▶ WHAT TO WORK ON: Reproduce, exactly and in full, only the lines below from the one containing "O 4.872 11.056 21.633" through the one containing "Ti 3.328 7.027 2.308".

▶ DATASET RECORDS:
Relaxed structures from a DFT study of interstitial H in a stack of monoclinic HfO2(001) between TiN(111) electrodes

They can include metastable forms and reference structures, such as a clean host or a free molecule. Learned potentials proposed many of the starting structures, and made any amorphous part.

A periodic cell (HHf72N60O144Ti80, net moment 0.4 μB), relaxed in r2SCAN:
357
Lattice="15.3412 0 0 0 10.3626 0 -0.6477 1.15 25.4566" pbc="T T T"
Ti 14.103 2.772 0.002
Ti 6.424 5.37 -0.002
Ti 4.854 7.958 0.016
Ti 9.405 0.084 0.141
Ti 0.281 0.217 0.079
Ti 6.444 0.169 0.079
Ti 1.741 2.72 0.11
Ti 4.875 2.698 0.06
Ti 7.956 2.781 0.096
Ti 9.414 5.331 0.114
Ti 0.241 5.402 0.098
Ti 1.739 7.936 0.117
Ti 7.902 7.947 0.073
N 1.85 0.997 1.139
N 11.03 1.016 1.134
N 14.074 1.049 1.137
N 3.339 3.596 1.133
N 6.397 3.629 1.136
N 12.547 3.646 1.125
N 1.832 6.179 1.114
N 4.848 6.19 1.123
N 11.022 6.198 1.108
N 14.035 6.235 1.138
N 0.23 8.806 1.147
N 12.528 8.823 1.108
N 4.851 1.002 1.152
N 7.932 1.031 1.226
N 0.258 3.617 1.156
N 9.493 3.595 1.173
N 7.927 6.205 1.178
N 9.475 8.744 1.186
N 3.323 8.772 1.158
N 6.405 8.772 1.172
Ti 3.332 1.841 2.333
Ti 12.555 1.875 2.291
Ti 1.822 4.484 2.334
Ti 4.86 4.461 2.297
Ti 11.029 4.479 2.314
Ti 14.052 4.477 2.313
Ti 3.327 7.025 2.308
Ti 12.536 7.049 2.275
Ti 4.865 9.646 2.334
Ti 1.813 9.655 2.338
Ti 11.018 9.659 2.341
Ti 14.053 9.658 2.306
Ti 0.272 1.879 2.384
Ti 6.418 1.891 2.378
Ti 9.454 1.906 2.376
Ti 7.916 4.478 2.368
Ti 6.407 7.038 2.362
Ti 0.249 7.074 2.365
Ti 9.469 7.08 2.35
Ti 7.935 9.639 2.393
N 12.531 0.17 3.564
N 1.796 2.728 3.596
N 4.857 2.737 3.58
N 7.939 2.754 3.615
N 11.015 2.758 3.583
N 14.061 2.754 3.567
N 0.26 5.328 3.581
N 3.325 5.325 3.577
N 6.391 5.329 3.586
N 9.477 5.334 3.601
N 12.532 5.354 3.56
N 1.794 7.907 3.592
N 4.861 7.911 3.578
N 7.938 7.916 3.611
N 11.009 7.932 3.584
N 14.052 7.938 3.562
N 0.257 10.505 3.584
N 3.323 10.502 3.587
N 6.394 10.511 3.596
N 9.483 10.517 3.608
Ti 1.779 0.994 4.85
Ti 4.85 0.99 4.82
Ti 7.928 1.03 4.829
Ti 11.005 1.044 4.849
Ti 14.069 1.032 4.808
Ti 0.266 3.621 4.808
Ti 3.315 3.58 4.809
Ti 6.4 3.601 4.822
Ti 12.529 3.606 4.821
Ti 1.776 6.178 4.84
Ti 4.843 6.167 4.805
Ti 7.932 6.215 4.832
Ti 11 6.224 4.846
Ti 14.075 6.216 4.803
Ti 0.266 8.801 4.804
Ti 3.314 8.758 4.819
Ti 6.399 8.782 4.83
Ti 12.532 8.785 4.819
Ti 9.461 3.613 4.864
Ti 9.46 8.793 4.87
N 0.258 1.846 6.021
N 3.327 1.848 6.024
N 6.395 1.856 6.013
N 9.484 1.885 6.019
N 12.496 1.928 6.039
N 1.802 4.428 6.028
N 4.843 4.484 5.992
N 7.915 4.463 6.049
N 11.008 4.487 6.032
N 14.076 4.468 6.001
N 0.258 7.027 6.021
N 3.329 7.029 6.021
N 6.39 7.035 6.011
N 9.487 7.066 6.022
N 12.499 7.108 6.035
N 1.802 9.608 6.03
N 14.076 9.647 6.001
N 4.839 9.662 5.994
N 11.007 9.668 6.031
N 7.916 9.642 6.052
Ti 1.779 2.694 7.148
Ti 14.08 2.708 7.094
Ti 4.894 2.769 7.064
Ti 6.397 5.288 7.122
Ti 9.453 5.372 7.13
Ti 12.609 5.364 7.071
Ti 1.777 7.872 7.145
Ti 4.897 7.947 7.065
Ti 14.08 7.888 7.093
Ti 6.394 10.468 7.119
Ti 12.608 10.544 7.072
Ti 9.452 10.554 7.129
Ti 7.924 2.692 7.197
Ti 0.254 5.247 7.155
Ti 3.344 5.296 7.171
Ti 7.926 7.866 7.197
Ti 0.252 10.431 7.158
Ti 3.344 10.476 7.175
Ti 11.004 2.832 7.263
Ti 11.004 8.014 7.266
O 13.929 1.045 8.446
O 3.349 3.434 8.386
O 13.94 6.231 8.441
O 3.352 8.611 8.385
O 7.917 0.881 8.55
O 6.255 3.533 8.459
O 6.262 8.715 8.457
O 0.428 3.557 8.553
O 7.914 6.068 8.55
O 0.425 8.731 8.551
O 11.202 2.876 9.296
O 11.204 8.058 9.296
Hf 4.221 1.769 9.63
Hf 4.217 6.951 9.632
Hf 9.517 1.879 9.677
Hf 9.519 7.06 9.681
Hf 15.009 2.072 9.842
Hf 2.16 4.531 9.793
Hf 15.006 7.253 9.849
Hf 2.161 9.711 9.79
Hf 7.288 4.516 9.926
Hf 12.239 4.479 9.855
Hf 7.28 9.697 9.932
Hf 12.239 9.667 9.854
O 5.585 0.484 10.322
O 5.589 5.671 10.32
O 10.639 5.553 10.411
O 10.637 10.738 10.41
O 0.571 5.593 10.477
O 0.565 10.764 10.462
O 13.776 3.408 10.823
O 13.773 8.593 10.824
O 8.739 3.341 10.946
O 8.735 8.523 10.948
O 3.535 3.32 10.975
O 3.527 8.499 10.978
O 3.15 0.72 11.188
O 8.282 0.773 11.235
O 13.49 0.838 11.202
O 3.153 5.9 11.195
O 8.283 5.953 11.24
O 13.489 6.018 11.193
O 0.981 3.21 11.402
O 0.974 8.382 11.415
O 6.307 3.543 11.592
O 6.302 8.723 11.6
O 11.482 3.663 11.869
O 11.471 8.846 11.856
Hf 4.735 4.785 12.111
Hf 14.907 4.77 12.115
Hf 4.718 9.952 12.121
Hf 14.914 9.968 12.113
Hf 9.835 4.806 12.212
Hf 9.832 9.995 12.212
Hf 2.425 2.212 12.528
Hf 2.415 7.385 12.543
Hf 12.65 7.404 12.533
Hf 7.564 2.232 12.563
Hf 12.674 2.224 12.557
Hf 7.567 7.415 12.568
O 5.959 0.992 12.943
O 5.958 6.186 12.949
O 0.877 0.911 13.002
O 11.033 1.082 12.959
O 0.865 6.058 13.043
O 11.021 6.27 12.954
O 4.038 3.295 13.521
O 14.261 3.279 13.502
O 4.008 8.48 13.531
O 14.253 8.452 13.485
O 9.136 3.306 13.571
O 9.14 8.489 13.579
O 3.58 0.665 13.78
O 8.681 0.668 13.825
O 3.591 5.833 13.788
O 13.779 5.811 13.799
O 8.684 5.852 13.833
O 13.819 10.985 13.814
O 1.611 3.066 14.279
O 1.585 8.219 14.275
O 6.749 2.996 14.351
O 6.748 8.182 14.358
O 11.963 2.868 14.504
O 11.966 8.056 14.493
Hf -0.092 7.007 14.689
Hf 5.145 1.742 14.751
Hf 0.011 1.75 14.757
Hf 10.239 1.773 14.801
Hf 5.132 6.956 14.763
Hf 10.25 6.95 14.808
Hf 2.989 4.311 15.142
Hf 8.014 4.371 15.206
Hf 13.129 4.351 15.211
Hf 8.026 9.546 15.21
Hf 2.894 9.551 15.177
Hf 13.11 9.558 15.22
O 11.441 5.461 15.528
O 11.424 10.643 15.528
O 6.363 5.56 15.574
O 1.38 5.719 15.6
O 6.379 10.73 15.57
O 1.272 10.756 15.577
O 4.474 3.246 16.129
O 14.734 3.273 16.149
O 14.695 8.446 16.143
O 9.586 3.265 16.18
O 4.464 8.436 16.156
O 9.595 8.44 16.193
H 1.786 6.274 16.292
O 14.241 0.743 16.426
O 3.994 5.901 16.424
O 9.116 5.912 16.437
O 14.293 5.914 16.405
O 4.006 11.082 16.404
O 9.109 11.092 16.419
O 2.105 3.643 16.962
O 7.205 3.609 17.004
O 2.111 8.786 16.996
O 7.222 8.787 17.024
O 12.425 3.72 17.131
O 12.407 8.901 17.134
Hf 5.577 4.806 17.409
Hf 10.685 4.803 17.417
Hf 0.464 9.989 17.406
Hf 5.572 9.985 17.397
Hf 10.664 9.971 17.413
Hf 0.412 4.745 17.458
Hf 3.323 2.211 17.811
Hf 8.456 2.215 17.824
Hf 13.572 2.191 17.846
Hf 8.466 7.39 17.849
Hf 13.584 7.397 17.846
Hf 3.383 7.414 17.859
O 11.853 1.123 18.099
O 1.679 6.235 18.106
O 11.867 6.317 18.108
O 1.674 1.049 18.166
O 6.822 0.995 18.218
O 6.825 6.178 18.234
O -0.2 3.314 18.788
O 4.882 3.332 18.757
O 10.018 3.308 18.78
O -0.188 8.504 18.789
O 4.917 8.521 18.787
O 10.02 8.501 18.81
O 9.56 5.841 19.039
O 14.69 5.836 19.05
O 9.527 11.011 19.009
O 4.442 11.054 19.023
O 4.457 5.879 19.066
O 14.678 11.018 19.055
O 2.532 2.95 19.624
O 7.629 2.98 19.607
O 2.551 8.114 19.656
O 7.653 8.137 19.662
O 12.876 2.806 19.761
O 12.868 8.011 19.77
Hf 11.141 1.717 20.006
Hf 6.02 1.76 20.027
Hf 11.136 6.925 20.037
Hf 0.887 1.767 20.069
Hf 6.047 6.928 20.067
Hf 0.877 6.971 20.064
Hf 3.728 4.38 20.43
Hf 3.745 9.575 20.43
Hf 8.911 4.35 20.452
Hf 14.013 4.367 20.471
Hf 8.877 9.583 20.464
Hf 14.024 9.552 20.485
O 12.316 5.452 20.671
O 12.313 10.598 20.691
O 2.097 5.554 20.775
O 2.115 10.728 20.777
O 7.297 5.583 20.957
O 7.245 10.763 20.965
O 10.555 3.288 21.323
O 0.209 3.219 21.418
O 5.297 3.226 21.369
O 5.324 8.416 21.381
O 10.461 8.453 21.408
O 0.205 8.389 21.467
O 4.872 11.056 21.633
O 9.95 11.063 21.555
O 4.917 5.83 21.711
O -0.267 5.856 21.706
O 9.956 5.877 21.656
O -0.263 11.035 21.692
O 8.104 3.461 22.169
O 2.929 3.66 22.223
O 8.001 8.714 22.299
O 2.996 8.877 22.266
O 13.268 3.835 22.375
O 13.281 9.059 22.481
Hf 6.437 4.589 22.634
Hf 1.269 4.749 22.729
Hf 11.526 4.774 22.695
Hf 6.316 9.861 22.677
Hf 11.457 9.921 22.706
Hf 1.32 9.94 22.756
Hf 14.046 2.03 22.869
Hf 4.031 2.148 22.947
Hf 4.106 7.319 22.934
Hf 14.082 7.254 22.919
Hf 9.401 7.45 22.95
Hf 9.689 2.297 22.957
O 12.109 1.471 23.092
O 12.172 6.621 23.165
O 2.266 1.253 23.324
O 2.476 6.27 23.302
O 5.673 3.119 24.066
O 5.726 8.305 24.09
O -0.118 3.075 24.187
O 7.363 5.633 24.151
O 4.539 10.793 24.223
O 7.261 10.789 24.238
O 10.125 10.933 24.24
O 8.718 2.961 24.545
Ti 11.93 1.303 25.253
Ti 2.649 6.415 25.33
Ti 11.922 6.499 25.273
Ti 2.678 1.198 25.356
Ti 10.386 3.897 25.423
Ti 10.343 9.103 25.411
Ti 13.432 9.131 25.416

A periodic cell (HHf72N60O144Ti80, net moment 0.4 μB), relaxed in r2SCAN:
357
Lattice="15.3412 0 0 0 10.3626 0 -0.6477 1.15 25.4566" pbc="T T T"
Ti 6.425 5.373 0.002
Ti 4.856 7.967 0.017
Ti 9.409 0.087 0.136
Ti 0.284 0.216 0.079
Ti 6.443 0.17 0.08
Ti 1.74 2.719 0.104
Ti 4.875 2.704 0.059
Ti 7.95 2.779 0.091
Ti 9.413 5.333 0.113
Ti 0.242 5.403 0.098
Ti 1.74 7.937 0.114
Ti 7.896 7.948 0.067
N 1.85 1 1.136
N 11.03 1.018 1.132
N 14.074 1.05 1.131
N 3.337 3.596 1.133
N 6.395 3.63 1.137
N 12.547 3.648 1.121
N 1.832 6.182 1.111
N 4.849 6.192 1.123
N 11.021 6.199 1.103
N 14.035 6.238 1.131
N 0.229 8.804 1.141
N 12.528 8.825 1.103
N 4.85 1.006 1.151
N 7.933 1.031 1.225
N 0.258 3.617 1.153
N 9.488 3.596 1.17
N 7.926 6.205 1.176
N 9.471 8.746 1.182
N 3.323 8.773 1.156
N 6.405 8.774 1.174
Ti 3.331 1.841 2.331
Ti 12.555 1.879 2.286
Ti 1.822 4.484 2.329
Ti 4.858 4.461 2.299
Ti 11.029 4.479 2.312
Ti 14.051 4.478 2.307
Ti 3.328 7.027 2.308
Ti 9.467 7.079 2.348
Ti 12.536 7.051 2.269
Ti 4.863 9.647 2.334
Ti 1.813 9.655 2.334
Ti 11.018 9.659 2.341
Ti 14.051 9.657 2.298
Ti 0.271 1.88 2.38
Ti 6.418 1.893 2.375
Ti 9.453 1.907 2.373
Ti 7.915 4.479 2.367
Ti 6.408 7.04 2.36
Ti 0.248 7.076 2.361
Ti 7.936 9.641 2.392
N 12.531 0.171 3.561
N 1.796 2.728 3.593
N 4.857 2.738 3.58
N 7.939 2.754 3.614
N 11.015 2.758 3.581
N 14.059 2.755 3.563
N 0.259 5.327 3.576
N 3.326 5.327 3.575
N 6.392 5.33 3.585
N 9.478 5.334 3.599
N 12.531 5.355 3.556
N 1.793 7.907 3.589
N 4.861 7.911 3.578
N 7.938 7.916 3.61
N 11.009 7.932 3.581
N 14.05 7.938 3.557
N 0.257 10.505 3.579
N 3.324 10.504 3.585
N 6.394 10.512 3.595
N 9.484 10.516 3.607
Ti 1.78 0.989 4.846
Ti 4.855 0.991 4.822
Ti 7.928 1.029 4.829
Ti 11.005 1.045 4.849
Ti 14.069 1.029 4.805
Ti 0.263 3.621 4.802
Ti 3.316 3.584 4.806
Ti 6.401 3.6 4.822
Ti 12.53 3.606 4.821
Ti 1.777 6.171 4.835
Ti 4.846 6.167 4.807
Ti 7.932 6.215 4.831
Ti 11 6.225 4.844
Ti 14.074 6.213 4.798
Ti 0.263 8.801 4.796
Ti 3.314 8.763 4.815
Ti 6.4 8.78 4.83
Ti 12.534 8.787 4.819
Ti 9.463 3.612 4.862
Ti 9.462 8.791 4.869
N 0.261 1.843 6.02
N 3.328 1.848 6.024
N 6.395 1.855 6.013
N 9.485 1.883 6.02
N 12.499 1.926 6.04
N 1.802 4.427 6.022
N 4.845 4.486 5.996
N 7.916 4.462 6.047
N 11.007 4.485 6.031
N 14.076 4.468 5.994
N 0.259 7.024 6.015
N 3.33 7.028 6.019
N 6.39 7.034 6.011
N 9.488 7.063 6.023
N 12.499 7.105 6.034
N 1.802 9.608 6.022
N 14.076 9.648 5.995
N 4.842 9.664 5.997
N 11.008 9.666 6.032
N 7.917 9.64 6.05
Ti 1.784 2.707 7.136
Ti 14.085 2.706 7.091
Ti 4.897 2.769 7.064
Ti 0.249 5.239 7.146
Ti 6.402 5.287 7.126
Ti 9.452 5.368 7.129
Ti 12.611 5.359 7.067
Ti 1.781 7.884 7.129
Ti 4.899 7.948 7.065
Ti 14.083 7.888 7.086
Ti 0.249 10.419 7.147
Ti 6.4 10.468 7.123
Ti 12.611 10.54 7.073
Ti 9.451 10.55 7.128
Ti 7.923 2.685 7.188
Ti 3.34 5.292 7.175
Ti 7.925 7.861 7.191
Ti 3.341 10.473 7.178
Ti 11.002 2.83 7.267
Ti 11.001 8.01 7.27
O 13.965 1.064 8.424
O 3.349 3.424 8.39
O 13.963 6.243 8.41
O 3.348 8.599 8.382
O 7.924 0.877 8.547
O 0.42 3.498 8.55
O 6.276 3.538 8.453
O 7.919 6.06 8.549
O 0.416 8.689 8.536
O 6.277 8.72 8.451
O 11.197 2.862 9.284
O 11.194 8.043 9.286
Hf 4.226 1.762 9.642
Hf 4.222 6.939 9.642
Hf 9.512 1.867 9.69
Hf 9.504 7.054 9.698
Hf 2.148 4.493 9.817
Hf 2.147 9.679 9.801
Hf 14.999 2.049 9.889
Hf 12.222 4.462 9.892
Hf 14.993 7.241 9.875
Hf 12.223 9.641 9.894
Hf 7.268 4.517 9.961
Hf 7.271 9.693 9.96
O 5.593 0.494 10.32
O 5.588 5.671 10.325
O 10.627 5.548 10.415
O 0.545 5.555 10.437
O 10.636 10.735 10.421
O 0.559 10.734 10.454
O 13.764 3.386 10.833
O 13.761 8.57 10.835
O 8.726 3.331 10.934
O 8.725 8.516 10.941
O 3.528 3.298 10.975
O 3.523 8.486 10.966
O 3.145 0.7 11.162
O 8.28 0.761 11.238
O 13.504 0.814 11.208
O 3.14 5.882 11.154
O 8.27 5.944 11.246
O 13.48 5.998 11.189
O 0.977 8.339 11.309
O 0.986 3.188 11.376
O 6.296 3.54 11.598
O 6.291 8.718 11.591
O 11.462 3.636 11.846
O 11.448 8.813 11.838
Hf 14.905 4.762 12.132
Hf 4.708 9.955 12.141
Hf 4.706 4.773 12.151
Hf 9.819 4.798 12.228
Hf 14.926 9.93 12.156
Hf 9.817 9.98 12.233
Hf 2.409 7.388 12.537
Hf 2.435 2.179 12.558
Hf 7.545 2.222 12.588
Hf 12.671 2.209 12.572
Hf 7.516 7.397 12.614
Hf 12.646 7.388 12.559
O 0.861 0.911 12.978
O 5.957 0.973 12.954
O 11.035 1.058 12.963
O 0.869 6.071 12.975
O 5.915 6.18 12.969
O 11.023 6.233 12.968
O 4.024 3.28 13.523
O 14.257 3.272 13.491
O 14.199 8.445 13.482
O 4.027 8.467 13.494
O 9.123 3.3 13.565
O 9.117 8.479 13.577
O 3.542 5.801 13.74
O 3.574 0.627 13.767
O 8.68 0.665 13.829
O 8.669 5.848 13.829
O 13.813 5.807 13.805
O 13.82 10.975 13.815
O 1.433 8.376 14.064
O 1.61 3.014 14.277
O 6.728 2.994 14.348
O 6.717 8.183 14.377
O 11.952 2.88 14.486
O 11.931 8.06 14.485
Hf 0.002 6.946 14.729
Hf 0.021 1.723 14.772
Hf 5.099 1.736 14.776
Hf 10.24 1.771 14.809
Hf 10.234 6.945 14.815
Hf 4.999 6.986 14.813
Hf 2.893 4.358 15.176
Hf 7.973 4.379 15.207
Hf 13.139 4.353 15.214
Hf 2.888 9.405 15.203
Hf 7.995 9.544 15.222
Hf 13.127 9.528 15.214
H 3.016 7.474 15.379
O 11.441 5.467 15.533
O 1.258 5.578 15.548
O 11.444 10.648 15.527
O 6.346 5.571 15.575
O 1.257 10.712 15.566
O 6.397 10.774 15.596
O 4.451 3.236 16.14
O 14.708 3.248 16.142
O 14.719 8.429 16.147
O 9.584 3.275 16.174
O 9.601 8.441 16.188
O 4.664 8.52 16.235
O 9.11 5.917 16.439
O 14.232 5.918 16.424
O 4.002 11.079 16.407
O 9.13 11.102 16.421
O 14.23 11.096 16.431
O 4.032 5.824 16.466
O 2.098 3.625 16.986
O 7.209 3.595 16.999
O 12.406 3.71 17.124
O 7.275 8.838 17.067
O 2.15 8.882 17.084
O 12.411 8.888 17.123
Hf 0.465 4.823 17.386
Hf 5.588 4.795 17.411
Hf 10.686 4.806 17.405
Hf 0.461 10.009 17.406
Hf 5.57 9.989 17.416
Hf 10.682 9.976 17.398
Hf 3.337 2.207 17.79
Hf 8.466 2.215 17.818
Hf 13.599 2.216 17.831
Hf 3.346 7.388 17.763
Hf 8.471 7.4 17.845
Hf 13.597 7.396 17.842
O 11.875 1.118 18.109
O 11.868 6.321 18.118
O 6.85 1.01 18.25
O 1.658 1.088 18.16
O 1.684 6.244 18.156
O 6.835 6.187 18.238
O -0.192 3.347 18.773
O 4.897 3.315 18.77
O 10.024 3.312 18.783
O -0.189 8.523 18.799
O 4.908 8.499 18.804
O 10.03 8.506 18.813
O 9.564 5.844 19.043
O 14.688 5.866 19.049
O 4.449 11.048 19.031
O 9.544 11.014 19.012
O 4.46 5.866 19.068
O 14.676 11.035 19.061
O 2.551 2.952 19.638
O 7.634 3.003 19.611
O 2.563 8.101 19.651
O 7.66 8.143 19.677
O 12.881 2.828 19.761
O 12.865 8.033 19.785
Hf 11.16 1.728 19.988
Hf 0.897 1.794 20.043
Hf 6.026 1.771 20.015
Hf 6.03 6.945 20.038
Hf 11.147 6.935 20.022
Hf 0.896 6.979 20.048
Hf 3.738 4.386 20.416
Hf 8.914 4.363 20.433
Hf 14.033 4.385 20.437
Hf 3.743 9.558 20.4
Hf 8.889 9.59 20.442
Hf 14.038 9.565 20.474
O 12.324 5.464 20.679
O 12.33 10.619 20.722
O 2.103 5.556 20.802
O 2.109 10.725 20.766
O 7.297 5.592 20.96
O 7.261 10.773 20.975
O 10.555 3.298 21.326
O 0.212 3.236 21.418
O 5.302 3.239 21.379
O 5.329 8.429 21.39
O 10.469 8.467 21.411
O 0.201 8.404 21.474
O 4.88 11.065 21.638
O 9.959 11.074 21.555
O 4.919 5.846 21.717
O -0.261 5.867 21.704
O 9.96 5.888 21.66
O -0.256 11.052 21.691
O 8.107 3.468 22.17
O 2.943 3.668 22.235
O 8.011 8.72 22.305
O 2.995 8.878 22.26
O 13.277 3.848 22.378
O 13.289 9.074 22.523
Hf 6.442 4.598 22.605
Hf 6.331 9.865 22.646
Hf 1.285 4.764 22.698
Hf 11.534 4.783 22.674
Hf 11.464 9.94 22.697
Hf 1.326 9.953 22.721
Hf 14.052 2.046 22.85
Hf 4.04 2.149 22.936
Hf 9.676 2.303 22.936
Hf 4.113 7.333 22.928
Hf 14.089 7.263 22.906
Hf 9.412 7.46 22.934
O 12.12 1.481 23.115
O 12.181 6.622 23.174
O 2.267 1.262 23.323
O 2.483 6.284 23.317
O 5.663 3.125 24.075
O 5.721 8.31 24.098
O -0.126 3.059 24.198
O 7.338 5.623 24.165
O 4.519 10.809 24.246
O 7.249 10.789 24.243
O 10.123 10.935 24.236
O 8.72 2.962 24.544
Ti 2.683 1.198 25.349
Ti 11.93 1.307 25.252
Ti 2.652 6.416 25.33
Ti 11.922 6.499 25.27
Ti 10.381 3.9 25.422
Ti 13.459 3.924 25.449
Ti 10.341 9.11 25.412
Ti 13.432 9.132 25.397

▶ SOLVED PROBLEM:
O 4.872 11.056 21.633
O 9.95 11.063 21.555
O 4.917 5.83 21.711
O -0.267 5.856 21.706
O 9.956 5.877 21.656
O -0.263 11.035 21.692
O 8.104 3.461 22.169
O 2.929 3.66 22.223
O 8.001 8.714 22.299
O 2.996 8.877 22.266
O 13.268 3.835 22.375
O 13.281 9.059 22.481
Hf 6.437 4.589 22.634
Hf 1.269 4.749 22.729
Hf 11.526 4.774 22.695
Hf 6.316 9.861 22.677
Hf 11.457 9.921 22.706
Hf 1.32 9.94 22.756
Hf 14.046 2.03 22.869
Hf 4.031 2.148 22.947
Hf 4.106 7.319 22.934
Hf 14.082 7.254 22.919
Hf 9.401 7.45 22.95
Hf 9.689 2.297 22.957
O 12.109 1.471 23.092
O 12.172 6.621 23.165
O 2.266 1.253 23.324
O 2.476 6.27 23.302
O 5.673 3.119 24.066
O 5.726 8.305 24.09
O -0.118 3.075 24.187
O 7.363 5.633 24.151
O 4.539 10.793 24.223
O 7.261 10.789 24.238
O 10.125 10.933 24.24
O 8.718 2.961 24.545
Ti 11.93 1.303 25.253
Ti 2.649 6.415 25.33
Ti 11.922 6.499 25.273
Ti 2.678 1.198 25.356
Ti 10.386 3.897 25.423
Ti 10.343 9.103 25.411
Ti 13.432 9.131 25.416

A periodic cell (HHf72N60O144Ti80, net moment 0.4 μB), relaxed in r2SCAN:
357
Lattice="15.3412 0 0 0 10.3626 0 -0.6477 1.15 25.4566" pbc="T T T"
Ti 6.425 5.373 0.002
Ti 4.856 7.967 0.017
Ti 9.409 0.087 0.136
Ti 0.284 0.216 0.079
Ti 6.443 0.17 0.08
Ti 1.74 2.719 0.104
Ti 4.875 2.704 0.059
Ti 7.95 2.779 0.091
Ti 9.413 5.333 0.113
Ti 0.242 5.403 0.098
Ti 1.74 7.937 0.114
Ti 7.896 7.948 0.067
N 1.85 1 1.136
N 11.03 1.018 1.132
N 14.074 1.05 1.131
N 3.337 3.596 1.133
N 6.395 3.63 1.137
N 12.547 3.648 1.121
N 1.832 6.182 1.111
N 4.849 6.192 1.123
N 11.021 6.199 1.103
N 14.035 6.238 1.131
N 0.229 8.804 1.141
N 12.528 8.825 1.103
N 4.85 1.006 1.151
N 7.933 1.031 1.225
N 0.258 3.617 1.153
N 9.488 3.596 1.17
N 7.926 6.205 1.176
N 9.471 8.746 1.182
N 3.323 8.773 1.156
N 6.405 8.774 1.174
Ti 3.331 1.841 2.331
Ti 12.555 1.879 2.286
Ti 1.822 4.484 2.329
Ti 4.858 4.461 2.299
Ti 11.029 4.479 2.312
Ti 14.051 4.478 2.307
Ti 3.328 7.027 2.308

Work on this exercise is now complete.